TASK TO CARRY OUT ->
The records that follow should be retyped word for word.

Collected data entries
Simulation summary

| Formula | Symmetry | System | Theory | Remark | Result | measured |
|---|---|---|---|---|---|---|
| AlPSiS | P3m1 | - | LDA | - | harmonic average of the effective mass of holes over crystal directions 0.461 m₀; Voigt–Reuss–Hill shear modulus 20.91 GPa; Hill-averaged Young's modulus 52.32 GPa; elastic constant C11 140.9 GPa; elastic constant C12 31.92 GPa | - |
| MgAl2O4 | Cmcm | - | PET-OMAD-S (machine-learned potential) | - | average lattice thermal conductivity at 300 K 13.23 W/m·K; mean κ_lat of the monoisotopic crystal at T = 300 K 13.39 W/m·K | MgAl2O4 (Fd-3m): thermal conductivity = 15 W/(m K) (ceramic) |
| Sr2PI | P-3m1 | - | PET-OMat-S (machine-learned potential) | without LO-TO splitting | highest-frequency Γ mode without LO–TO splitting 232 cm^-1 | - |
| LaHgSi | I41md | - | r2SCAN | - | V/N 25 Å³/atom | - |
| ZrTi2ZnIn2 | I4/mmm | - | BEEF-vdW | - | N(E) within ~0.4 eV of EF 0.937 states/eV per atom; ΔE_mix vs. P4/mmm Zr3ZnIn2 and P4/mmm Ti3ZnIn2 7.740 meV/atom | - |
| PtAg5 | P4/mmm | - | mBEEF | - | N(E) within ~0.2 eV of EF 0.324 states/eV per atom | - |
| CaSnTe2 | P4/mmm | - | LDA | - | formation energy -1.0 eV per atom | - |
| NbWAu2 | Pmmm | - | HSE06 | doubtful: it includes the strain energy of another functional's geometry | formation energy 0.2 eV per atom | - |
| Ca2Zn2SeS3 | C2 | - | r2SCAN | - | harmonic average of the effective mass of holes over crystal directions 0.745 m₀ | - |
| Sc2ZnIn | Fm-3m | - | LAK | - | N(E) within ~0.2 eV of EF 0.684 states/eV per atom; mean carrier speed at the Fermi energy 3.352 10⁵ m/s | - |
| Ta4V3 | P6/mmm | - | PBEsol | - | elastic constant C33 345.6 GPa; elastic constant C44 67.36 GPa; polycrystalline Poisson's ratio ν (Hill average) 0.362; longitudinal acoustic velocity (polycrystalline average) 4.693 km s⁻¹; S-wave velocity of the polycrystalline material 2.185 km s⁻¹; Debye temperature ΘD from the average sound velocity 291.8 K | - |
| AgBSeS | Cc | - | r2SCAN | - | V/N 21 Å³/atom | - |
| Ru2NiAl3 | P4/mmm | - | PBEsol | - | ρλ product along [001] 15.59 10⁻¹⁶ Ω m² | - |
| CoZnSn2O6 | R3 | - | HISS | - | calculated bandgap 4.1 eV | - |
| Eu10MgCd | I4/mmm | - | r2SCAN | - | N(E) within ~0.4 eV of EF 2.429 states/eV per atom; spin polarisation in the vicinity of the Fermi level 65.13 %; Voigt–Reuss–Hill shear modulus 11.13 GPa; Hill-averaged Young's modulus 26.94 GPa; elastic constant C11 28.82 GPa; elastic constant C12 8.40 GPa | - |
| Al7As2Sb5 | R3m | - | DD-RSH-CAM | - | calculated bandgap 1.0 eV | - |
| BeHg2Te3 | Cmc2_1 | - | r2SCAN | - | V/N 30 Å³/atom | - |
| Cu5Ge | Cmmm | - | r2SCAN+D3(BJ)-ATM | - | N(E) within ~0.2 eV of EF 0.295 states/eV per atom | - |
| MgHg3RhNi | C2/m | at a pressure of 4 GPa | optB88-vdW | - | V/N 20 Å³/atom | - |
| ZrTi2Se6 | P-3m1 | ε_[1-100] = -1.2%, uniaxial | r2SCAN+D3(BJ) | - | unit-cell parameter a 3.599 Å; lattice parameter c 18.23 Å; calculated density 5.329 g/cc; average distance from each atom to its closest neighbor 2.587 Å; minimum distance from Ti to its nearest neighbors 2.555 Å; longest Ti–neighbour distance in the first coordination sphere 2.567 Å | - |
| InGaPSb | Pmn21 | - | PBEsol | without LO-TO splitting | highest-frequency Γ mode without LO–TO splitting 338 cm^-1 | - |
| BeCdGeS3O | P1 | under biaxial strain of +1% in the (010) plane | WC | - | calculated bandgap 1.6 eV | - |
| Ta3MoCo2 | Fmm2 | - | LDA (VWN) | - | N(E) within ~0.2 eV of EF 0.906 states/eV per atom | - |
| Ge5SSe3Te | R3m | at a pressure of 6 GPa | r2SCAN | - | relative volume change -12.31 % | - |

Calculated properties

| Compound | Space group | System | Method | Remark | Surface energy per unit area [J/m²] |
|---|---|---|---|---|---|
| Ti2PdN | No. 194 | (10-11) face | r2SCAN | - | 1.96 |
| LiNd2RuO6 | No. 14 | (011) face | r2SCAN | may be polar | 1.25 |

DFT results

Task: estimate the r2SCAN+rVV10 result for WNbS5 (P1).
Answer: net magnetic moment μ 0.00 μ_B/atom

Q: What does hybrid DFT (HSE06) give for potassium stannate (Pnma)?
A: The net magnetic moment μ is 0.00 μ_B/atom.

Task: estimate the r2SCAN+U result for Mo3Al2Fe2Na2O16 (R3m).
Answer: net magnetic moment μ 0.00 μ_B/atom

Q: What does r2SCAN+rVV10 give for IrTaO5 (Pnma)?
A: The net magnetic moment μ is 0.00 μ_B/atom.

Task: estimate the DFT (r2SCAN) result for IrRu2O6 (P4_2/mnm).
Answer: net magnetic moment μ 0.00 μ_B/atom

Q: What does r2SCAN+U give for WMn2O5 (C2/m)?
A: The net magnetic moment μ is 0.00 μ_B/atom.

Task: estimate the DFT (r2SCAN) result for Nb2Mn3Al (P63/mmc).
Answer: net magnetic moment μ 0.00 μ_B/atom

Q: What does r2SCAN+rVV10 give for Pt2Ir3P2 (P4/nmm)?
A: The net magnetic moment μ is 0.00 μ_B/atom.

Q: What does DFT (r2SCAN) give for W4Tc (R-3m)?
A: The net magnetic moment μ is 0.00 μ_B/atom.

Q: What does DFT (r2SCAN) give for InTiSrSi2 (Cmcm) (remark: the magnetic order is undecided)?
A: The net magnetic moment μ is 0.00 μ_B/atom.

Task: estimate the r2SCAN+U+rVV10 result for Ni2Fe2O9Se2 (P321).
Answer: net magnetic moment μ 0.00 μ_B/atom

Task: estimate the DFT (r2SCAN) result for LaSr2Si (P4/nmm) (remark: the magnetic order is undecided).
Answer: net magnetic moment μ 0.15 μ_B/atom

Task: estimate the DFT (r2SCAN) result for dhcp cobalt.
Answer: net magnetic moment μ 1.78 μ_B/atom
Measurements on Co (fcc, Fm-3m) find a saturation moment per atom of 1.7 μB (bulk phase value).

Q: What does r2SCAN+rVV10 give for Mn3S4C2N2 (C2/m) (remark: the magnetic order is undecided)?
A: The net magnetic moment μ is 0.00 μ_B/atom.

Task: estimate the DFT (r2SCAN) result for NbGe5 (Cmcm).
Answer: net magnetic moment μ 0.00 μ_B/atom

Task: estimate the vdW-DF-cx result for carbon disulfide (P4_2/nmc).
Answer: net magnetic moment μ 0.00 μ_B/atom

RESPONSE TO THE EXERCISE ->
Simulation summary

| Formula | Symmetry | System | Theory | Remark | Result | measured |
|---|---|---|---|---|---|---|
| AlPSiS | P3m1 | - | LDA | - | harmonic average of the effective mass of holes over crystal directions 0.461 m₀; Voigt–Reuss–Hill shear modulus 20.91 GPa; Hill-averaged Young's modulus 52.32 GPa; elastic constant C11 140.9 GPa; elastic constant C12 31.92 GPa | - |
| MgAl2O4 | Cmcm | - | PET-OMAD-S (machine-learned potential) | - | average lattice thermal conductivity at 300 K 13.23 W/m·K; mean κ_lat of the monoisotopic crystal at T = 300 K 13.39 W/m·K | MgAl2O4 (Fd-3m): thermal conductivity = 15 W/(m K) (ceramic) |
| Sr2PI | P-3m1 | - | PET-OMat-S (machine-learned potential) | without LO-TO splitting | highest-frequency Γ mode without LO–TO splitting 232 cm^-1 | - |
| LaHgSi | I41md | - | r2SCAN | - | V/N 25 Å³/atom | - |
| ZrTi2ZnIn2 | I4/mmm | - | BEEF-vdW | - | N(E) within ~0.4 eV of EF 0.937 states/eV per atom; ΔE_mix vs. P4/mmm Zr3ZnIn2 and P4/mmm Ti3ZnIn2 7.740 meV/atom | - |
| PtAg5 | P4/mmm | - | mBEEF | - | N(E) within ~0.2 eV of EF 0.324 states/eV per atom | - |
| CaSnTe2 | P4/mmm | - | LDA | - | formation energy -1.0 eV per atom | - |
| NbWAu2 | Pmmm | - | HSE06 | doubtful: it includes the strain energy of another functional's geometry | formation energy 0.2 eV per atom | - |
| Ca2Zn2SeS3 | C2 | - | r2SCAN | - | harmonic average of the effective mass of holes over crystal directions 0.745 m₀ | - |
| Sc2ZnIn | Fm-3m | - | LAK | - | N(E) within ~0.2 eV of EF 0.684 states/eV per atom; mean carrier speed at the Fermi energy 3.352 10⁵ m/s | - |
| Ta4V3 | P6/mmm | - | PBEsol | - | elastic constant C33 345.6 GPa; elastic constant C44 67.36 GPa; polycrystalline Poisson's ratio ν (Hill average) 0.362; longitudinal acoustic velocity (polycrystalline average) 4.693 km s⁻¹; S-wave velocity of the polycrystalline material 2.185 km s⁻¹; Debye temperature ΘD from the average sound velocity 291.8 K | - |
| AgBSeS | Cc | - | r2SCAN | - | V/N 21 Å³/atom | - |
| Ru2NiAl3 | P4/mmm | - | PBEsol | - | ρλ product along [001] 15.59 10⁻¹⁶ Ω m² | - |
| CoZnSn2O6 | R3 | - | HISS | - | calculated bandgap 4.1 eV | - |
| Eu10MgCd | I4/mmm | - | r2SCAN | - | N(E) within ~0.4 eV of EF 2.429 states/eV per atom; spin polarisation in the vicinity of the Fermi level 65.13 %; Voigt–Reuss–Hill shear modulus 11.13 GPa; Hill-averaged Young's modulus 26.94 GPa; elastic constant C11 28.82 GPa; elastic constant C12 8.40 GPa | - |
| Al7As2Sb5 | R3m | - | DD-RSH-CAM | - | calculated bandgap 1.0 eV | - |
| BeHg2Te3 | Cmc2_1 | - | r2SCAN | - | V/N 30 Å³/atom | - |
| Cu5Ge | Cmmm | - | r2SCAN+D3(BJ)-ATM | - | N(E) within ~0.2 eV of EF 0.295 states/eV per atom | - |
| MgHg3RhNi | C2/m | at a pressure of 4 GPa | optB88-vdW | - | V/N 20 Å³/atom | - |
| ZrTi2Se6 | P-3m1 | ε_[1-100] = -1.2%, uniaxial | r2SCAN+D3(BJ) | - | unit-cell parameter a 3.599 Å; lattice parameter c 18.23 Å; calculated density 5.329 g/cc; average distance from each atom to its closest neighbor 2.587 Å; minimum distance from Ti to its nearest neighbors 2.555 Å; longest Ti–neighbour distance in the first coordination sphere 2.567 Å | - |
| InGaPSb | Pmn21 | - | PBEsol | without LO-TO splitting | highest-frequency Γ mode without LO–TO splitting 338 cm^-1 | - |
| BeCdGeS3O | P1 | under biaxial strain of +1% in the (010) plane | WC | - | calculated bandgap 1.6 eV | - |
| Ta3MoCo2 | Fmm2 | - | LDA (VWN) | - | N(E) within ~0.2 eV of EF 0.906 states/eV per atom | - |
| Ge5SSe3Te | R3m | at a pressure of 6 GPa | r2SCAN | - | relative volume change -12.31 % | - |

Calculated properties

| Compound | Space group | System | Method | Remark | Surface energy per unit area [J/m²] |
|---|---|---|---|---|---|
| Ti2PdN | No. 194 | (10-11) face | r2SCAN | - | 1.96 |
| LiNd2RuO6 | No. 14 | (011) face | r2SCAN | may be polar | 1.25 |

DFT results

Task: estimate the r2SCAN+rVV10 result for WNbS5 (P1).
Answer: net magnetic moment μ 0.00 μ_B/atom

Q: What does hybrid DFT (HSE06) give for potassium stannate (Pnma)?
A: The net magnetic moment μ is 0.00 μ_B/atom.

Task: estimate the r2SCAN+U result for Mo3Al2Fe2Na2O16 (R3m).
Answer: net magnetic moment μ 0.00 μ_B/atom

Q: What does r2SCAN+rVV10 give for IrTaO5 (Pnma)?
A: The net magnetic moment μ is 0.00 μ_B/atom.

Task: estimate the DFT (r2SCAN) result for IrRu2O6 (P4_2/mnm).
Answer: net magnetic moment μ 0.00 μ_B/atom

Q: What does r2SCAN+U give for WMn2O5 (C2/m)?
A: The net magnetic moment μ is 0.00 μ_B/atom.

Task: estimate the DFT (r2SCAN) result for Nb2Mn3Al (P63/mmc).
Answer: net magnetic moment μ 0.00 μ_B/atom

Q: What does r2SCAN+rVV10 give for Pt2Ir3P2 (P4/nmm)?
A: The net magnetic moment μ is 0.00 μ_B/atom.

Q: What does DFT (r2SCAN) give for W4Tc (R-3m)?
A: The net magnetic moment μ is 0.00 μ_B/atom.

Q: What does DFT (r2SCAN) give for InTiSrSi2 (Cmcm) (remark: the magnetic order is undecided)?
A: The net magnetic moment μ is 0.00 μ_B/atom.

Task: estimate the r2SCAN+U+rVV10 result for Ni2Fe2O9Se2 (P321).
Answer: net magnetic moment μ 0.00 μ_B/atom

Task: estimate the DFT (r2SCAN) result for LaSr2Si (P4/nmm) (remark: the magnetic order is undecided).
Answer: net magnetic moment μ 0.15 μ_B/atom

Task: estimate the DFT (r2SCAN) result for dhcp cobalt.
Answer: net magnetic moment μ 1.78 μ_B/atom
Measurements on Co (fcc, Fm-3m) find a saturation moment per atom of 1.7 μB (bulk phase value).

Q: What does r2SCAN+rVV10 give for Mn3S4C2N2 (C2/m) (remark: the magnetic order is undecided)?
A: The net magnetic moment μ is 0.00 μ_B/atom.

Task: estimate the DFT (r2SCAN) result for NbGe5 (Cmcm).
Answer: net magnetic moment μ 0.00 μ_B/atom

Task: estimate the vdW-DF-cx result for carbon disulfide (P4_2/nmc).
Answer: net magnetic moment μ 0.00 μ_B/atom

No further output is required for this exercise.